* [Problem description] Exactly the lines from the start of the data below through the line containing "According to r²SCAN+U, Sr2CoWO6" must be returned, and no others.

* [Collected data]
- - - - -

According to r²SCAN+rVV10, BaSnSiS4 (P2_1/m) (remark: has imaginary modes) has a most imaginary phonon frequency of -25 cm-1, a max. phonon frequency of 569 cm-1 and a highest zone-centre LO frequency of 569 cm-1.
According to DFT-r2SCAN, Ag2CrV2S6 (C2/m) (remark: has imaginary modes) has a most imaginary phonon frequency of -134 cm-1.
According to DFT-r2SCAN, rock-salt AgF (Fm-3m) (remark: has imaginary modes) has a most imaginary phonon frequency of -20 cm-1.
At the DFT-r2SCAN level, Ca3ZnO4 (Cmmm) (remark: has imaginary modes) shows a most imaginary phonon frequency of -41 cm-1, a max. phonon frequency of 577 cm-1 and a highest zone-centre LO frequency of 577 cm-1.
According to r²SCAN+U, Y3Mn2Sb3O14 (R-3m) (remark: has imaginary modes) has a most imaginary phonon frequency of -24 cm-1 and a max. phonon frequency of 821 cm-1.
According to r²SCAN+U, Sr2CoWO6 (C2/m) (remark: has imaginary modes) has a most imaginary phonon frequency of -50 cm-1 and a max. phonon frequency of 842 cm-1.
According to DFT-r2SCAN, CaYO2(O2) (Cm) (remark: has imaginary modes) has a most imaginary phonon frequency of -33 cm-1.
According to DFT-r2SCAN, BiScV2O8 (P-3m1) (remark: has imaginary modes) has a most imaginary phonon frequency of -80 cm-1, a max. phonon frequency of 1001 cm-1 and a highest zone-centre LO frequency of 1001 cm-1.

- - - - -

* [Output for this task]
According to r²SCAN+rVV10, BaSnSiS4 (P2_1/m) (remark: has imaginary modes) has a most imaginary phonon frequency of -25 cm-1, a max. phonon frequency of 569 cm-1 and a highest zone-centre LO frequency of 569 cm-1.
According to DFT-r2SCAN, Ag2CrV2S6 (C2/m) (remark: has imaginary modes) has a most imaginary phonon frequency of -134 cm-1.
According to DFT-r2SCAN, rock-salt AgF (Fm-3m) (remark: has imaginary modes) has a most imaginary phonon frequency of -20 cm-1.
At the DFT-r2SCAN level, Ca3ZnO4 (Cmmm) (remark: has imaginary modes) shows a most imaginary phonon frequency of -41 cm-1, a max. phonon frequency of 577 cm-1 and a highest zone-centre LO frequency of 577 cm-1.
According to r²SCAN+U, Y3Mn2Sb3O14 (R-3m) (remark: has imaginary modes) has a most imaginary phonon frequency of -24 cm-1 and a max. phonon frequency of 821 cm-1.
According to r²SCAN+U, Sr2CoWO6 (C2/m) (remark: has imaginary modes) has a most imaginary phonon frequency of -50 cm-1 and a max. phonon frequency of 842 cm-1.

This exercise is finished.